### PROMPT
Word for word, return the lines from the top of the listing to the line containing "When a Mg substitutional", both ends included, and no others.

### RECORDS SUPPLIED
Calculated properties

When the gas-phase reaction Al(C2H5)2Cl → AlH(C2H5)Cl + C2H4 is calculated with transition-state theory on ωB97M(2)//PBE0-D3(BJ) with Lindemann falloff (remark: the same calculation in ωB97M-V missed its lab check on main-group rates), the log10 k(T, p) in s⁻¹ for T = 300 °C, p = 100 Pa, bath gas N2 is -0.6.
We ran HSE06 on a vacancy of C next to a vacancy of C in 4H-SiC (space group P63mc) (4H polytype, charge +1, spin 1/2, on the hexagonal site of C and the quasi-cubic site of C, about Cs symmetry, nucleus: Si with 2 C at 2.02 to 2.03 Å and 3 Si at 2.38 to 2.64 Å, 2.62 Å from the atom with the most spin) and found that its Voronoi atomic spin population ρ is 0.098 electrons, its local s-channel spin population (PAW-sphere projection) is -0.011 electrons, its p-orbital spin population in the atom's PAW sphere is 0.001 electrons and its d-projected spin magnetization within the atom's PAW sphere is 0.029 electrons.
When CH3C(C)CCH3(ads) → CH3C(C)CCH2(ads) + H(ads) on the Ru(0001) surface is calculated with RPBE//rev-vdW-DF2, the energy barrier for the surface reaction from the adsorbed initial state is 0.42 eV.
When a Mg substitutional on Rh in RhAl (space group #221) is calculated with PBEsol + defect scattering theory (remark: not checked against measurements), the residual resistivity increase per at.% of defects, dilute limit is 7.76 μΩ cm per at.%.
We ran r²SCAN with semicore states on an O atom (bonded to 1 In and 3 Zn at 1.96 to 2.12 Å) in In-Zn-O in the amorphous phase (In:Zn at. ratio 1:3) (pristine, quenched model 1) (remark: such values missed their lab check; a learned potential made the glass) and found that its ¹⁷O C_Q is 1.22 MHz.
We ran HSE06 on interstitial N2 in a-In2O3 (site next to a void, relaxing at q = 0 to an N2 molecule with no N–metal bonds, Fermi level at the CBM, referenced to gas-phase N2) (remark: a learned potential made the glass; not checked against measurements; without dispersion; one site in one model) and found that its defect formation energy E^f[X^q] for q = 0 is 1.11 eV.
We ran PBEsol on the band of the antisymmetric stretch of H bonded to two Ga (mixed with the symmetric stretch of H bonded to two Ga; one mode per cell) at the reacting site after the step H2(g) → H* + H* (at an adatom and the nearest rest atom (bare Ga and bare Ga)) on clean GaN(0001)-2×2 with Ga adatoms (lateral cell size 1.0 nm²) (remark: not checked against measurements; the product may have lower forms; rough, from few k-points) and found that its absolute IR intensity A per cell (E ∥ surface, both directions summed) is 590 km/mol.
We ran RPBE//rev-vdW-DF2 on the loss of one I atom from adsorbed IrI2 to the Al/Ir-terminated IrAl(110) surface, leaving IrI* and I* and found that its energy barrier for the surface reaction from the adsorbed initial state is 0.67 eV.
We ran ωB97M-V//PBE0-D3(BJ) on the gas-phase reaction InMe2(CH2Ph) → InMe2 + CH2Ph (remark: not checked against measurements) and found that its bond dissociation enthalpy, ΔH_298 is 220.2 kJ mol⁻¹, its ΔG_rxn at 298 K and 1 bar is 167 kJ mol⁻¹, its ΔG_rxn at 500 K and 1 bar is 128 kJ mol⁻¹ and its ΔG_rxn at 700 K and 1 bar is 88 kJ mol⁻¹.
When rutile TiO2 with 1 La_Ti and 1 H_i per 16-f.u. cell (most stable arrangement identified, P1 cell fully relaxed at 0 GPa) is calculated with r²SCAN+rVV10 (remark: not checked against measurements; the rutile cell is partly reconstructed; the rutile cell can't hold a distortion that may lower it), the effective coordination number of La is 6.1, the max. La displacement from ideal site is 0.36 Å, the max. O displacement from ideal site is 0.53 Å, the avg. bond distance for H is 0.983 Å, the shortest H bond length is 0.983 Å and the effective coordination number of H is 1.
When a freestanding 0.73-nm-diameter nanowire oriented along the [100] direction of Co (space group #225) (14-atom repeat unit) is calculated with r²SCAN on rescaled PBEsol geometries (remark: not checked against measurements), the excess energy with respect to bulk at 0 K is 1.031 eV per atom and the effective surface energy γ_eff at 0 K (excess energy per nominal area) is 2.83 J m-2.
When a N substitutional on O in InGaZnO4 (space group #10) (cation-ordered structure, O site coordinated by 2 Ga + 2 Zn, average distance 2.03 Å, total magnetic moment 2 μB for q = +1 and 1 μB for q = 0, metastable configuration for q = +1) is calculated with HISS (remark: one charge is never the lowest (negative U); such values missed their lab check), the vertical emission energy for radiative electron capture at charge state +1 is 1.96 eV and the vertical photoionisation energy for hole release from charge state +1 is 2.08 eV.
When a Si dangling bond (backed by two Si and one Ge, a centre of the Pb family) near the interface of SiO2 on Si0.5Ge0.5(001) pseudomorphic to Si (0.9 Å into the Si0.5Ge0.5 from interface 1, total charge +1, reaction: Si-H + H on an anion → bare Si + H2) is calculated with r2SCAN (remark: one path at one site in one model; a lower spin state wasn't relaxed; the same calculation in HSE06 missed its lab check), the reverse activation energy is 0.41 eV.
When an As DB with one Al, one Ga and one In back bond near the Al2O3/As-terminated In0.5Ga0.5As(001) interface (1.1 Å into the In0.5Ga0.5As from interface 1, the upper As-terminated (001) face of In0.5Ga0.5As against Al2O3, total charge -1, reaction: As-H + H in a bond of the channel → bare As + H2) is calculated with HSE06 (remark: one path at one site in one model; the bonds that change differ from those named; the H2 is bound to the site; not checked against measurements), the activation energy of the forward reaction is 1.15 eV.
We ran CCSD(T)//ωB97X-D3(BJ) on the gas-phase dissociation AsH2(OEt) → AsH2 + OEt (remark: not checked against measurements; a structure keeps a stray imaginary mode) and found that its bond dissociation energy (BDE) at 0 K is 2.88 eV.
When a Nb substitutional on Ge in zinc-blende Ge0.5Si0.5 (space group #216) (ordered supercell, defect charge +1, Nb displaced from the lattice site after relaxation, defect density 1e20 cm^-3, excluding scattering by free carriers) is calculated with HSE06 (partly with r²SCAN force constants) + T-matrix and Boltzmann transport (remark: the same calculation in r2SCAN missed its lab check on dopants that give free carriers; from a small supercell, whose images affect the defect strongly; the real, disordered material conducts heat much less well), the mean inverse phonon lifetime at 0.5 THz from the defect mass difference alone is 0.00075 ns⁻¹, the mean inverse phonon lifetime at 1 THz from the defect mass difference alone is 0.013 ns⁻¹, the mean inverse phonon lifetime at 1.5 THz from the defect mass difference alone is 0.084 ns⁻¹, the mean inverse phonon lifetime at 2 THz from the defect mass difference alone is 0.42 ns⁻¹, the mean inverse phonon lifetime at 3 THz from the defect mass difference alone is 6.7 ns⁻¹ and the mean inverse phonon lifetime at 4 THz from the defect mass difference alone is 5.6 ns⁻¹.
formula & system & functional & remark & result \\
\hline
breaking in water of the silicon–oxygen bond of Si(OH)$_3$-OSiH$_3$, a cluster mimicking SiO$_2$, by NH$_2$OH binding through its own oxygen & associative pathway, 3 additional explicit waters, etchant concentration 1 mol/L & LC-ωPBE-D3(BJ)/SMD//B3LYP-D4 & this method missed its lab check & maximum Gibbs energy rise from the reactants or any minimum to a later transition state at 25 °C 88.5 kJ/mol; log10(k$_{Eyring}$/s⁻¹) per bond at 25 °C with 1 mol/L etchant -2.7 \\
Si-O hydrolysis aided by H$_2$PO$_4$⁻ (aqueous, SiO$_2$ modeled as the cluster SiF$_3$-OSi(OH)$_3$) & 3 additional explicit water molecules, 1 M etchant, associative pathway, not the lowest path found & r²SCAN-D4/SMD//B3LYP-D4 & this method missed its lab check; the vibrations don't confirm a saddle & maximum Gibbs energy rise from the reactants or any minimum to a later transition state at 25 °C 51.4 kJ/mol \\
aqueous-phase Si-H cleavage reaction between HF and the Si(GeH$_3$)$_2$(OH)-H cluster representing SiGe & associative pathway, 3 additional explicit waters, etchant concentration 1 mol/L & ωB97M-V/SMD//B3LYP-D4 & this method missed its lab check & maximum Gibbs energy rise from the reactants or any minimum to a later transition state at 25 °C 69.7 kJ/mol; log10(k$_{Eyring}$/s⁻¹) per bond at 25 °C with 1 mol/L etchant 0.6; decimal logarithm of the second-order Eyring rate coefficient per bond in dm³ mol⁻¹ s⁻¹ at 25 °C and infinite dilution 0.6 \\
reaction of Si(OH)$_3$-NH$_2$ (Si3N4 cluster model) with two HF in water to break the Si–N bond & associative reaction path, 1 M etchant as a preformed complex, 3 added explicit waters & r²SCAN-D4/SMD//B3LYP-D4 & this method missed its lab check; ωB97M-V's Si-N barriers are far below those from measured etch rates & maximum Gibbs energy rise from the reactants or any minimum to a later transition state at 25 °C 16.0 kJ/mol; lg(k/s⁻¹) per bond from Eyring theory at 25 °C and c(preassociated etchant) = 1 mol/L 10.0 \\
aqueous cleavage of the Ga-N bond of [Ga(OH)3-NH2]⁻ (a cluster model of GaN in an alkali) by F⁻ & microsolvated by 3 additional H2O, etchant at 1 M, associative route (new group binds the metal first), not the lowest identified & LC-ωPBE-D3(BJ)/SMD//B3LYP-D4 & this method missed its lab check; continuum solvation is poor at so high a charge; the metal has fewer neighbors than in many solids, so may react far more easily than its film; the metal may hold too few waters; ωB97M-V's barriers on metals are below measured ones & maximum Gibbs energy rise from the reactants or any minimum to a later transition state at 25 °C 57.3 kJ/mol \\
aqueous cleavage of the Sn-O bond of Sn(OH)3-OGa(OH)2(H2O) (a cluster model of an oxide of In, Ga, Zn or Sn, such as IGZO or ITO) by OH⁻ & hydrolysis in 1 M etchant with 3 extra explicit solvent waters & ωB97M-V/C-PCM//B3LYP-D4 & this method missed its lab check; the metal has fewer neighbors than in many solids, so may react far more easily than its film; the metal may hold too few waters; ωB97M-V's barriers on metals are below measured ones; forms with a further bridge, which can be much lower, were left out & maximum Gibbs energy rise from the reactants or any minimum to a later transition state at 25 °C 47.0 kJ/mol; log10(k$_{Eyring}$/s⁻¹) per bond at 25 °C with 1 mol/L etchant 4.6 \\
aqueous cleavage of the Si-O bond of Si(OSi(OH)3)(OH)2-OSi(OH)3 (a cluster model of SiO2) by F⁻ & associative pathway, 3 additional explicit waters, etchant concentration 1 mol/L & ωB97M-V/C-PCM//B3LYP-D4 & this method missed its lab check & maximum Gibbs energy rise from the reactants or any minimum to a later transition state at 25 °C 51.4 kJ/mol; log10(k$_{Eyring}$/s⁻¹) per bond at 25 °C with 1 mol/L etchant 3.8 \\
aqueous cleavage of the Si-O bond of Si(OSiH3)3-OH (a cluster model of SiO2) by OH⁻ & associative pathway, 3 additional explicit waters, etchant concentration 1 mol/L & ωB97M-V/SMD//B3LYP-D4 & this method missed its lab check & maximum Gibbs energy rise from the reactants or any minimum to a later transition state at 25 °C 71.4 kJ/mol; log10(k$_{Eyring}$/s⁻¹) per bond at 25 °C with 1 mol/L etchant 0.3; decimal logarithm of the second-order Eyring rate coefficient per bond in dm³ mol⁻¹ s⁻¹ at 25 °C and infinite dilution 4.3 \\
aqueous cleavage of the Si-Si bond of Si(OSiH3)3-SiH3 (a cluster model of silicon under its native oxide) by water & associative mechanism, in pure water, 3 extra water molecules treated explicitly & PBE0-D3(BJ)/SMD//B3LYP-D4 & this method missed its lab check & maximum Gibbs energy rise from the reactants or any minimum to a later transition state at 25 °C 116.7 kJ/mol; log10 of the per-bond transition state theory rate in s⁻¹ at 25 °C in pure H2O -7.6 \\
Si–Si bond cleavage in the SiGe cluster model Si(GeH$_3$)(SiH$_3$)(OH)-SiH$_3$ by OH⁻ in aqueous solution & associative pathway, 3 additional explicit waters, etchant concentration 1 mol/L & r²SCAN-D4/SMD//B3LYP-D4 & this method missed its lab check & maximum Gibbs energy rise from the reactants or any minimum to a later transition state at 25 °C 57.7 kJ/mol; log10(k$_{Eyring}$/s⁻¹) per bond at 25 °C with 1 mol/L etchant 2.7 \\
H$_2$O$_2$-mediated oxidation of the Si–Si bond of SiH$_2$(OH)-Si(GeH$_3$)$_3$ (a molecular model of SiGe) in water & microsolvated by 3 additional H2O, etchant at 1 M, multistep oxidative route, not the lowest identified & PBE0-D3(BJ)/SMD//B3LYP-D4 & this method missed its lab check & maximum Gibbs energy rise from the reactants or any minimum to a later transition state at 25 °C 84.9 kJ/mol \\
Si–N bond cleavage by HF$_2$⁻ at Si(OH)$_2$-NH in the Si(OH)$_2$NH(SiH$_2$NH) ring (silicon nitride cluster model) in aqueous solution & associative pathway, 3 additional explicit waters, etchant concentration 1 mol/L & ωB97M-V/C-PCM//B3LYP-D4 & this method missed its lab check; ωB97M-V's Si-N barriers are far below those from measured etch rates & maximum Gibbs energy rise from the reactants or any minimum to a later transition state at 25 °C 50.3 kJ/mol; log10(k$_{Eyring}$/s⁻¹) per bond at 25 °C with 1 mol/L etchant 4.0 \\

### RESPONSE BOX
Calculated properties

When the gas-phase reaction Al(C2H5)2Cl → AlH(C2H5)Cl + C2H4 is calculated with transition-state theory on ωB97M(2)//PBE0-D3(BJ) with Lindemann falloff (remark: the same calculation in ωB97M-V missed its lab check on main-group rates), the log10 k(T, p) in s⁻¹ for T = 300 °C, p = 100 Pa, bath gas N2 is -0.6.
We ran HSE06 on a vacancy of C next to a vacancy of C in 4H-SiC (space group P63mc) (4H polytype, charge +1, spin 1/2, on the hexagonal site of C and the quasi-cubic site of C, about Cs symmetry, nucleus: Si with 2 C at 2.02 to 2.03 Å and 3 Si at 2.38 to 2.64 Å, 2.62 Å from the atom with the most spin) and found that its Voronoi atomic spin population ρ is 0.098 electrons, its local s-channel spin population (PAW-sphere projection) is -0.011 electrons, its p-orbital spin population in the atom's PAW sphere is 0.001 electrons and its d-projected spin magnetization within the atom's PAW sphere is 0.029 electrons.
When CH3C(C)CCH3(ads) → CH3C(C)CCH2(ads) + H(ads) on the Ru(0001) surface is calculated with RPBE//rev-vdW-DF2, the energy barrier for the surface reaction from the adsorbed initial state is 0.42 eV.
When a Mg substitutional on Rh in RhAl (space group #221) is calculated with PBEsol + defect scattering theory (remark: not checked against measurements), the residual resistivity increase per at.% of defects, dilute limit is 7.76 μΩ cm per at.%.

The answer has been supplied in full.